## Task to carry out:
Read the data below. Then repeat all of it exactly.

Start of Exercise data

Relaxed structures: CrCo7

Biaxial strain was applied to CrCo7 in the (001) plane. Positive strain is tensile. The atoms and the rest of the lattice relaxed, so that the only stress is the imposed one.

CrCo7 (P4/mmm), -3% biaxial strain in the (001) plane, spin-polarized, relaxed in PBEsol (VASP) (doubtful):
{"group": "P4/mmm", "cell": {"a": 4.753, "c": 3.558}, "sites": [["Co", "1c", 0.5, 0.5, 0], ["Co", "2f", 0, 0.5, 0], ["Co", "4k", 0.2501, 0.2501, 0.5], ["Cr", "1a", 0, 0, 0]]}

CrCo7 (P4/mmm), -3% biaxial strain in the (001) plane, spin-polarized, relaxed in r2SCAN (VASP) (doubtful):
{"group": "P4/mmm", "cell": {"a": 4.849, "c": 3.709}, "sites": [["Co", "1c", 0.5, 0.5, 0], ["Co", "2f", 0, 0.5, 0], ["Co", "4k", 0.2541, 0.2541, 0.5], ["Cr", "1a", 0, 0, 0]]}

CrCo7 (P4/mmm), -1.5% biaxial strain in the (001) plane, spin-polarized, relaxed in PBEsol (VASP) (doubtful):
{"group": "P4/mmm", "cell": {"a": 4.827, "c": 3.502}, "sites": [["Co", "1c", 0.5, 0.5, 0], ["Co", "2f", 0, 0.5, 0], ["Co", "4k", 0.2498, 0.2498, 0.5], ["Cr", "1a", 0, 0, 0]]}

CrCo7 (P4/mmm), -1.5% biaxial strain in the (001) plane, spin-polarized, relaxed in r2SCAN (VASP) (doubtful):
{"group": "P4/mmm", "cell": {"a": 4.924, "c": 3.646}, "sites": [["Co", "1c", 0.5, 0.5, 0], ["Co", "2f", 0, 0.5, 0], ["Co", "4k", 0.2548, 0.2548, 0.5], ["Cr", "1a", 0, 0, 0]]}

CrCo7 (P4/mmm), +1.5% biaxial strain in the (001) plane, spin-polarized, relaxed in PBEsol (VASP) (doubtful):
{"group": "P4/mmm", "cell": {"a": 4.974, "c": 3.385}, "sites": [["Co", "1c", 0.5, 0.5, 0], ["Co", "2f", 0, 0.5, 0], ["Co", "4k", 0.2495, 0.2495, 0.5], ["Cr", "1a", 0, 0, 0]]}

CrCo7 (P4/mmm), +1.5% biaxial strain in the (001) plane, spin-polarized, relaxed in r2SCAN (VASP) (doubtful):
{"group": "P4/mmm", "cell": {"a": 5.073, "c": 3.511}, "sites": [["Co", "1c", 0.5, 0.5, 0], ["Co", "2f", 0, 0.5, 0], ["Co", "4k", 0.2562, 0.2562, 0.5], ["Cr", "1a", 0, 0, 0]]}

CrCo7 (P4/mmm), +3% biaxial strain in the (001) plane, spin-polarized, relaxed in PBEsol (VASP) (doubtful):
{"group": "P4/mmm", "cell": {"a": 5.047, "c": 3.327}, "sites": [["Co", "1c", 0.5, 0.5, 0], ["Co", "2f", 0, 0.5, 0], ["Co", "4k", 0.2495, 0.2495, 0.5], ["Cr", "1a", 0, 0, 0]]}

CrCo7 (P4/mmm), +3% biaxial strain in the (001) plane, spin-polarized, relaxed in r2SCAN (VASP) (doubtful):
{"group": "P4/mmm", "cell": {"a": 5.148, "c": 3.428}, "sites": [["Co", "1c", 0.5, 0.5, 0], ["Co", "2f", 0, 0.5, 0], ["Co", "4k", 0.2564, 0.2564, 0.5], ["Cr", "1a", 0, 0, 0]]}

CrCo7 (P4/mmm), +3% biaxial strain in the (001) plane, other dimensions held, spin-polarized, relaxed in PBEsol (VASP) (doubtful):
{"group": "P4/mmm", "cell": {"a": 5.047, "c": 3.444}, "sites": [["Co", "1c", 0.5, 0.5, 0], ["Co", "2f", 0, 0.5, 0], ["Co", "4k", 0.25, 0.25, 0.5], ["Cr", "1a", 0, 0, 0]]}

CrCo7 (P4/mmm), +3% biaxial strain in the (001) plane, other dimensions held, spin-polarized, relaxed in r2SCAN (VASP) (doubtful):
{"group": "P4/mmm", "cell": {"a": 5.148, "c": 3.581}, "sites": [["Co", "1c", 0.5, 0.5, 0], ["Co", "2f", 0, 0.5, 0], ["Co", "4k", 0.257, 0.257, 0.5], ["Cr", "1a", 0, 0, 0]]}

End of Exercise data

## Result below:
Relaxed structures: CrCo7

Biaxial strain was applied to CrCo7 in the (001) plane. Positive strain is tensile. The atoms and the rest of the lattice relaxed, so that the only stress is the imposed one.

CrCo7 (P4/mmm), -3% biaxial strain in the (001) plane, spin-polarized, relaxed in PBEsol (VASP) (doubtful):
{"group": "P4/mmm", "cell": {"a": 4.753, "c": 3.558}, "sites": [["Co", "1c", 0.5, 0.5, 0], ["Co", "2f", 0, 0.5, 0], ["Co", "4k", 0.2501, 0.2501, 0.5], ["Cr", "1a", 0, 0, 0]]}

CrCo7 (P4/mmm), -3% biaxial strain in the (001) plane, spin-polarized, relaxed in r2SCAN (VASP) (doubtful):
{"group": "P4/mmm", "cell": {"a": 4.849, "c": 3.709}, "sites": [["Co", "1c", 0.5, 0.5, 0], ["Co", "2f", 0, 0.5, 0], ["Co", "4k", 0.2541, 0.2541, 0.5], ["Cr", "1a", 0, 0, 0]]}

CrCo7 (P4/mmm), -1.5% biaxial strain in the (001) plane, spin-polarized, relaxed in PBEsol (VASP) (doubtful):
{"group": "P4/mmm", "cell": {"a": 4.827, "c": 3.502}, "sites": [["Co", "1c", 0.5, 0.5, 0], ["Co", "2f", 0, 0.5, 0], ["Co", "4k", 0.2498, 0.2498, 0.5], ["Cr", "1a", 0, 0, 0]]}

CrCo7 (P4/mmm), -1.5% biaxial strain in the (001) plane, spin-polarized, relaxed in r2SCAN (VASP) (doubtful):
{"group": "P4/mmm", "cell": {"a": 4.924, "c": 3.646}, "sites": [["Co", "1c", 0.5, 0.5, 0], ["Co", "2f", 0, 0.5, 0], ["Co", "4k", 0.2548, 0.2548, 0.5], ["Cr", "1a", 0, 0, 0]]}

CrCo7 (P4/mmm), +1.5% biaxial strain in the (001) plane, spin-polarized, relaxed in PBEsol (VASP) (doubtful):
{"group": "P4/mmm", "cell": {"a": 4.974, "c": 3.385}, "sites": [["Co", "1c", 0.5, 0.5, 0], ["Co", "2f", 0, 0.5, 0], ["Co", "4k", 0.2495, 0.2495, 0.5], ["Cr", "1a", 0, 0, 0]]}

CrCo7 (P4/mmm), +1.5% biaxial strain in the (001) plane, spin-polarized, relaxed in r2SCAN (VASP) (doubtful):
{"group": "P4/mmm", "cell": {"a": 5.073, "c": 3.511}, "sites": [["Co", "1c", 0.5, 0.5, 0], ["Co", "2f", 0, 0.5, 0], ["Co", "4k", 0.2562, 0.2562, 0.5], ["Cr", "1a", 0, 0, 0]]}

CrCo7 (P4/mmm), +3% biaxial strain in the (001) plane, spin-polarized, relaxed in PBEsol (VASP) (doubtful):
{"group": "P4/mmm", "cell": {"a": 5.047, "c": 3.327}, "sites": [["Co", "1c", 0.5, 0.5, 0], ["Co", "2f", 0, 0.5, 0], ["Co", "4k", 0.2495, 0.2495, 0.5], ["Cr", "1a", 0, 0, 0]]}

CrCo7 (P4/mmm), +3% biaxial strain in the (001) plane, spin-polarized, relaxed in r2SCAN (VASP) (doubtful):
{"group": "P4/mmm", "cell": {"a": 5.148, "c": 3.428}, "sites": [["Co", "1c", 0.5, 0.5, 0], ["Co", "2f", 0, 0.5, 0], ["Co", "4k", 0.2564, 0.2564, 0.5], ["Cr", "1a", 0, 0, 0]]}

CrCo7 (P4/mmm), +3% biaxial strain in the (001) plane, other dimensions held, spin-polarized, relaxed in PBEsol (VASP) (doubtful):
{"group": "P4/mmm", "cell": {"a": 5.047, "c": 3.444}, "sites": [["Co", "1c", 0.5, 0.5, 0], ["Co", "2f", 0, 0.5, 0], ["Co", "4k", 0.25, 0.25, 0.5], ["Cr", "1a", 0, 0, 0]]}

CrCo7 (P4/mmm), +3% biaxial strain in the (001) plane, other dimensions held, spin-polarized, relaxed in r2SCAN (VASP) (doubtful):
{"group": "P4/mmm", "cell": {"a": 5.148, "c": 3.581}, "sites": [["Co", "1c", 0.5, 0.5, 0], ["Co", "2f", 0, 0.5, 0], ["Co", "4k", 0.257, 0.257, 0.5], ["Cr", "1a", 0, 0, 0]]}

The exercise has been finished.